### [Exercise aim]
Only one stretch of the data below is wanted: the lines from the one with "gas-phase reaction Se(vinyl)Cl" through the one with "tin position, minimum-energy", repeated exactly.

►

{"compound": "oxygen vacancy (V_O) close to the interface between amorphous Al2O3 and amorphous In3GaZn2O8", "system": "0.4 Å into the amorphous Al2O3 from interface 1, total charge +1, reaction: H in the O vacancy → the vacancy + H on a nearby anion", "method": "HISS", "remark": "one path at one site in one model; not checked against measurements", "forward reaction barrier [eV]": 2.35, "barrier height for the reverse reaction [eV]": 1.22, "total-energy change from initial to final state [eV]": 1.12}
{"compound": "amorphous Al2O3 surface bearing 7.2 OH groups per nm²", "system": "reaction [C2H5O]* + Ru(tmm)(CO)3 → [C2H5O]Ru(tmm)(CO)2* + CO (Ru(tmm)(CO)3 = tricarbonyl(trimethylenemethane)ruthenium) at a full inhibitor layer of ethanol (bound by EtOH + OH* → C2H5O* + H2O; 5.4 per nm²), cell footprint 1.11 nm²", "method": "r2SCAN+rVV10", "remark": "one patch of a glass that a learned potential made; the slab has a lower form", "reacting Ru-O distance at the transition state [angstrom]": 3.62, "reacting Ru-C distance at the transition state [angstrom]": 3.13}
{"compound": "amorphous indium zinc oxide with an atomic In:Zn ratio of 1:3", "system": "metal atom (of those within 4 Å) whose 1s level changes most at interstitial H (charge +1)", "method": "r2SCAN ΔSCF", "remark": "not checked against measurements; a learned potential made the glass; some sites include a lasting rearrangement of the glass", "1σ spread of the Zn 2p core-level binding-energy shift over 15 sites where that atom is Zn [eV]": 0.32}
{"compound": "wet-etch reaction in which aqueous F⁻ breaks the Si-H bond of a Si(GeH3)2(OH)-H cluster modeling SiGe", "system": "3 extra explicit H2O, [etchant] = 1 M, associative pathway", "method": "PBE0-D3(BJ)/SMD//B3LYP-D4", "remark": "this method missed its lab check; rough, as its top isn't a saddle", "Gibbs free energy of activation ΔG‡ at 25 °C for the greatest climb from the reactants or any previously reached minimum [kJ/mol]": 89.3, "log10 of the pseudo-first-order Eyring rate constant per bond in s⁻¹ at 25 °C and 1 mol/L etchant": -2.8}
{"compound": "a-Si3N4 slab terminated by NH2 (4.3 nm⁻²) and NH (4.3 nm⁻²)", "system": "Ge2H6 adsorbed, cell footprint 1.16 nm²", "method": "r2SCAN+rVV10", "remark": "not checked against measurements; one patch of a glass that a learned potential made; the slab has a lower form", "molecular ΔE_ads (negative for binding) [eV]": -0.50}
{"compound": "gas-phase dissociative electron attachment e⁻ + Se(OH)(OEt) → Se(OH) + OEt⁻", "method": "B2GP-PLYP-D3(BJ)//ωB97X-D3(BJ)", "remark": "not checked against measurements", "thermochemical threshold at 0 K [eV]": 0.82}
{"compound": "the reaction ring-C6* → chain-C6* on Si-terminated CoSi2(111)", "system": "chain-C6: a chain of bare carbon atoms, ring-C6: a ring of bare carbon atoms", "method": "optB88-vdW//rev-vdW-DF2", "remark": "not checked against measurements; the surface itself rearranges", "reaction energy at infinite separation of the adsorbed species [eV]": -1.71}
{"compound": "rutile cell of 8 TiO2 formula units with 2 Ti replaced with Al and 1 O atom removed", "system": "epitaxial (001) film at a biaxial strain of +1%, most stable of the arrangements tested, Cm phase, in the ideal rutile frame with a ≤ b", "method": "r2SCAN+rVV10", "remark": "not checked against measurements", "lattice parameter along the a axis [angstrom]": 4.580, "unit-cell dimension b [angstrom]": 4.580, "unit cell parameter c [angstrom]": 2.936, "volume per formula unit [Å3]": 30.77, "maximum deviation of the cell angles from 90° [°]": 1.7}
{"compound": "the reaction CH3CCHCCH2* → CH2CCHCCH2* + H* on Si-terminated PtSi(011) (axes b < a < c)", "method": "harmonic transition-state theory on optB88-vdW//rev-vdW-DF2", "remark": "the same calculation in rev-vdW-DF2 missed its lab check on barriers", "200 °C forward rate constant, log10(k/s⁻¹)": -3.4, "300 °C forward rate constant, log10(k/s⁻¹)": -0.6, "400 °C forward rate constant, log10(k/s⁻¹)": 1.4, "lg(k_rev/s⁻¹) at 300 °C, site-normalised, unit coverages": 4.3}
{"compound": "polar orthorhombic (Pca21) Hf0.5Zr0.5O2 with La on 12.5% of the cation sites and Nb on 12.5% of the cation sites", "system": "stress-free, one quasi-random Hf12Zr12La4Nb4O64 cell, uniform polarization reversal through the tetragonal structure", "method": "DFT-LDA", "remark": "the same calculation in r2SCAN+rVV10 missed its lab check; real films switch at far lower fields", "forward intrinsic coercive field (maximum-slope estimate from the switching path) [MV/cm]": 6.5, "intrinsic coercive field from the maximum slope of the switching path, backward [MV/cm]": 6.5}
{"compound": "amorphous phase of In-Ga-Zn-O with 1:4:1 cation stoichiometry", "system": "Ga atom (neighbours O at 1.93, 1.96, 1.98 and 2.04 Å; nearest metal Ga at 2.81 Å; 1.82 Å from the defect) with the most spin in its sphere at an O vacancy (charge +1; the missing O was bonded to 1 In, 2 Ga and 1 Zn; nearest metals Ga at 1.8 Å, In at 2.3 Å, Zn at 2.7 Å, Ga at 2.8 Å and Zn at 3.2 Å)", "method": "LAK on r2SCAN geometries", "remark": "not checked against measurements; a learned potential made the glass; the isotropic part lacks core polarization; this form is never the stable one in HSE06", "A_iso(⁶⁹Ga) [MHz]": 1852, "gallium-69 principal hyperfine value of least magnitude [MHz]": 1789, "⁶⁹Ga hyperfine tensor eigenvalue of second-largest magnitude [MHz]": 1790, "⁶⁹Ga hyperfine coupling Azz (largest-magnitude principal value) [MHz]": 1978}
{"compound": "single Ti atom on S-deficient freestanding monolayer 1H-WS2, two neighbouring S atoms removed from the top surface", "system": "relaxed adsorption geometry, approach from above, periodic sheet of 79 atoms", "method": "r2SCAN+rVV10", "absolute HOMO level on the vacuum scale, atom side [eV]": -5.42, "E_LUMO vs. vacuum level on the side with the atom [eV]": -4.33}
{"compound": "exchange reaction CuCl(g) + SiH2I2(g) → CuI(g) + SiH2ClI(g)", "method": "PW6B95-D3(BJ)//ωB97X-D3(BJ)", "remark": "not checked against measurements", "H(TS) − H(separated reactants) at 298 K on the singlet (S = 0) surface [kJ/mol]": -46.0}
{"compound": "reactant complex of the gas-phase oxidative addition MoCp(CO)(NO) + SiH2Cl2 → MoH(SiHCl2)Cp(CO)(NO)", "system": "in the singlet electronic state", "method": "r2SCAN-D4//ωB97X-D3(BJ) (ωB97X-V for some structures)", "remark": "not checked against measurements", "relative enthalpy ΔH at 298 K (isolated reactants taken as zero) [kJ/mol]": -88.2}
{"compound": "breaking of the Si-O bond in a cluster model of SiO2, SiF3-OSi(OH)2F, on reaction with HF2⁻ in the aqueous phase", "system": "3 extra explicit H2O, [etchant] = 1 M, associative pathway", "method": "r2SCAN-D4/SMD//B3LYP-D4", "remark": "this method missed its lab check", "Gibbs free energy of activation ΔG‡ at 25 °C for the greatest climb from the reactants or any previously reached minimum [kJ/mol]": 22.7, "log10 of the pseudo-first-order Eyring rate constant per bond in s⁻¹ at 25 °C and 1 mol/L etchant": 8.8}
{"compound": "bare Ge(100), with buckled dimers (p(2×2)) versus amorphous SiO2 with 4.1 OH per nm²", "system": "initial uptake of SiHCl3 with no inhibitor, precursor at 10 Pa", "method": "transition-state theory on r2SCAN+rVV10 (no better than guessing on published processes)", "remark": "this method missed its lab check on sticking probabilities; first steps on ideal surfaces, not a film's selectivity; one patch of a glass that a learned potential made; the limits are for a further step that takes 1 s or no time; the slab has a lower form; this approach missed its lab check on selectivity", "decadic logarithm of the rate of uptake on adsorbate-free Ge normalised to that on SiO2 (lower bound, 500 °C)": 1.0, "decadic logarithm of the rate of uptake on adsorbate-free Ge normalised to that on SiO2 (lower bound, 600 °C)": -0.3, "upper limit on the base-10 logarithm of the ratio of precursor uptake rates on bare germanium versus SiO2 at 500 °C": 2.7, "upper limit on the base-10 logarithm of the ratio of precursor uptake rates on bare germanium versus SiO2 at 600 °C": 2.6}
{"compound": "Ca2In", "space_group": "Pnma", "system": "r2SCAN structure, axes b < a < c", "method": "hybrid DFT (HSE06)", "vF (Fermi-surface average) [×10⁵ m/s]": 3.99}
{"compound": "the gas-phase reaction Se(vinyl)Cl → SeCl + vinyl", "method": "a collision-limit estimate on CCSD(T)//PBE0-D3(BJ)", "remark": "not checked against measurements", "upper-limit estimate of log10(k∞ / s⁻¹) at T = 200 °C": -14.7, "upper-limit estimate of log10(k∞ / s⁻¹) at T = 300 °C": -9.0, "upper-limit estimate of log10(k∞ / s⁻¹) at T = 400 °C": -5.0}
{"compound": "Nb3Al", "space_group": "Pm-3n", "system": "jump of one host Nb atom into a neighboring Nb vacancy, 3.18 Å jump with fractional vector -0.25, 0.5, -0.25", "method": "DFT (PBEsol)", "remark": "not checked against measurements; the lattice has imaginary phonons in one or more functionals", "activation barrier for the jump [eV]": 1.34}
{"compound": "gaseous TaH", "system": "name: tantalum monohydride", "method": "ωB97M-V//ωB97X-D3(BJ)", "remark": "a ground state's spin is unsure", "E(cation, optimized) − E(cation, neutral geometry) [eV]": 0.00, "energy change of the anion on relaxation from the neutral geometry [eV]": -0.03}
{"compound": "an isolated pair of neutral Ni and Cd atoms", "system": "lowest electronic state found, spin-unrestricted", "method": "scalar-relativistic ωB97M-V", "remark": "unlike r2SCAN's", "N↑ − N↓ at 0.3 Å separation": 2, "N↑ − N↓ at 1.8 Å separation": 2}
{"compound": "rutile SnO2", "system": "gallium at the tin position, minimum-energy configuration at every charge state", "method": "hybrid DFT (HSE06)", "remark": "not checked against measurements", "E(+/0) - E_VBM [eV]": 0.37, "rate of change with pressure of ET − EV for the (+1/0) level [meV/GPa]": -9, "linear pressure coefficient of E_CBM − ε(+1/0) [meV/GPa]": 64}
{"compound": "Ia-3 phase of In2O3 in which lutetium substitutes for 6.25% of the indium atoms (1.9×10²¹ dopants per cm³)", "system": "uncharged dopants in a regular array, each next to 6 oxygen atoms, r2SCAN lattice as before doping, point symmetry 2 at the dopant, SOC ignored", "method": "TASK on r2SCAN geometries", "remark": "not checked against measurements; another form is close in energy, and other methods may prefer it", "folding-corrected conduction band slope dE/dk relative to the undoped band's, at the energy one electron per dopant would fill up to": 0.99, "spectral weight retained by the unfolded CB at the energy that one electron per dopant would fill it to [%]": 96, "site-projected CB weight on Lu (at the filling level for 1 electron/dopant) [%]": 1.2, "contribution of the replaced host atom to the conduction band before doping, at the Fermi level for one electron per dopant [%]": 3.3}
{"compound": "TaCl5/α-quartz SiO2(0001), geminal silanol density 9.7 nm⁻²", "system": "molecular adsorption, coverage 0.70 nm⁻²", "method": "r2SCAN+rVV10", "length of the shortest adsorbate-to-surface Ta-O bond [angstrom]": 2.28, "closest H···Cl hydrogen-bonding contact, surface O-H as donor [angstrom]": 2.17, "largest change in Ta-Cl bond length on adsorption [angstrom]": 0.076}
{"compound": "pristine W(110)", "system": "ordered monolayer of the thiol C6H6S (R-SH → RS* + ½ H2, R = phenyl), 4.72 × 10¹⁴ molecules/cm², 2 per cell", "method": "rev-vdW-DF2", "average number of bonds to the surface [per molecule]": 3, "mean S_ads–W_surf bond length [angstrom]": 2.45}
{"compound": "gaseous GeMe3(CH2Ph)", "system": "name: (benzyl)trimethylgermane", "method": "ωB97M-V//ωB97X-D3(BJ)", "remark": "not checked against measurements", "vertical IE [eV]": 8.24, "adiabatic IP [eV]": 7.76}
{"compound": "F-terminated m-HfO2(-111) (18.3 F nm⁻²)", "system": "reaction Hf* + 4 F* + 3 Hacac(g) → Hf vacancy + HfF(acac)3(g) + 3 HF(g) at a top Hf atom (originally bonded to already come out onto the surface, 6.3 Å from its site, and has 6 F), with surface reconstruction, 1.31 nm² surface cell", "method": "ωB97M-V//r2SCAN+rVV10", "remark": "r2SCAN+rVV10 missed its lab check on which materials etch; the surface has many rebuilt forms, and lower ones may exist; the surface is metastable, as it has a lower form", "overall reaction energy per atom removed [eV]": 2.39}
{"compound": "gas-phase reaction Al(iPr-amd)Cl2 → Al(CH3)Cl2 + CH3CH(CH3)NC(CH3)NCHCH3", "system": "iPr-amd: N,N'-diisopropylacetamidinate", "method": "r2SCAN+rVV10//PBE0-D3(BJ)", "remark": "not checked against measurements", "heat of reaction, ΔH, at 298 K [kJ/mol]": 292.2}
{"compound": "the reaction OSiO* → SiO* + O* on Al/Ni-terminated NiAl(110)", "method": "r2SCAN+rVV10//rev-vdW-DF2", "remark": "not checked against measurements", "reaction energy at infinite separation of the adsorbed species [eV]": 0.73}
{"compound": "Si", "space_group": "Fd-3m", "system": "pure-edge Lomer dislocation with b = a/2⟨110⟩, Burgers vector 1/2⟨110⟩, line along ⟨110⟩, glide plane (001), core structure: 5/7 ring, dipole array with cores 19 Å apart", "method": "HSE06 on r2SCAN geometries", "remark": "this method missed its lab check; the crystal between the cell's cores is strongly sheared", "highest occupied level relative to the bulk VBM (bulk band gap 1.15 eV) [eV]": 0.23, "lowest unoccupied level relative to the bulk VBM (bulk band gap 1.15 eV) [eV]": 0.93}
{"compound": "amorphous In-Ga-Zn oxide (In:Ga:Zn = 2:1:1)", "system": "O vacancy (charge +1; the missing O was bonded to 3 In and 1 Zn; nearest metals In at 2.1 Å, Zn at 2.2 Å, In at 2.2 Å, In at 2.6 Å and Ga at 3.3 Å)", "method": "DFT (r2SCAN)", "remark": "not checked against measurements; a learned potential made the glass; it may ionize in a larger cell; this form is never the stable one in HSE06", "rms width of the whole ESR spectrum from In, Ga and H hyperfine coupling [mT]": 214.7, "second-moment width √M2 of the full In, Ga and H ESR hyperfine envelope omitting the nucleus with the largest share of M2 [mT]": 143.3, "fractional spin participation ratio in a supercell of approximately 170 atoms": 0.117}
{"compound": "Pt(111) whose terrace holds 3.7 F atoms per nm²", "system": "etch step *PtF2 + *F → PtF3(g) (the Pt is an adatom, and takes F from the terrace), simulation cell with a 1.07 nm² cross-section parallel to the surface", "method": "r2SCAN+rVV10", "remark": "not checked against measurements; its electronic state is in doubt; the open-shell product is less sure", "Ea,overall (largest rise from any state to a later one, incl. desorption) [eV]": 3.68}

◄

### [Response to the task]
{"compound": "the gas-phase reaction Se(vinyl)Cl → SeCl + vinyl", "method": "a collision-limit estimate on CCSD(T)//PBE0-D3(BJ)", "remark": "not checked against measurements", "upper-limit estimate of log10(k∞ / s⁻¹) at T = 200 °C": -14.7, "upper-limit estimate of log10(k∞ / s⁻¹) at T = 300 °C": -9.0, "upper-limit estimate of log10(k∞ / s⁻¹) at T = 400 °C": -5.0}
{"compound": "Nb3Al", "space_group": "Pm-3n", "system": "jump of one host Nb atom into a neighboring Nb vacancy, 3.18 Å jump with fractional vector -0.25, 0.5, -0.25", "method": "DFT (PBEsol)", "remark": "not checked against measurements; the lattice has imaginary phonons in one or more functionals", "activation barrier for the jump [eV]": 1.34}
{"compound": "gaseous TaH", "system": "name: tantalum monohydride", "method": "ωB97M-V//ωB97X-D3(BJ)", "remark": "a ground state's spin is unsure", "E(cation, optimized) − E(cation, neutral geometry) [eV]": 0.00, "energy change of the anion on relaxation from the neutral geometry [eV]": -0.03}
{"compound": "an isolated pair of neutral Ni and Cd atoms", "system": "lowest electronic state found, spin-unrestricted", "method": "scalar-relativistic ωB97M-V", "remark": "unlike r2SCAN's", "N↑ − N↓ at 0.3 Å separation": 2, "N↑ − N↓ at 1.8 Å separation": 2}
{"compound": "rutile SnO2", "system": "gallium at the tin position, minimum-energy configuration at every charge state", "method": "hybrid DFT (HSE06)", "remark": "not checked against measurements", "E(+/0) - E_VBM [eV]": 0.37, "rate of change with pressure of ET − EV for the (+1/0) level [meV/GPa]": -9, "linear pressure coefficient of E_CBM − ε(+1/0) [meV/GPa]": 64}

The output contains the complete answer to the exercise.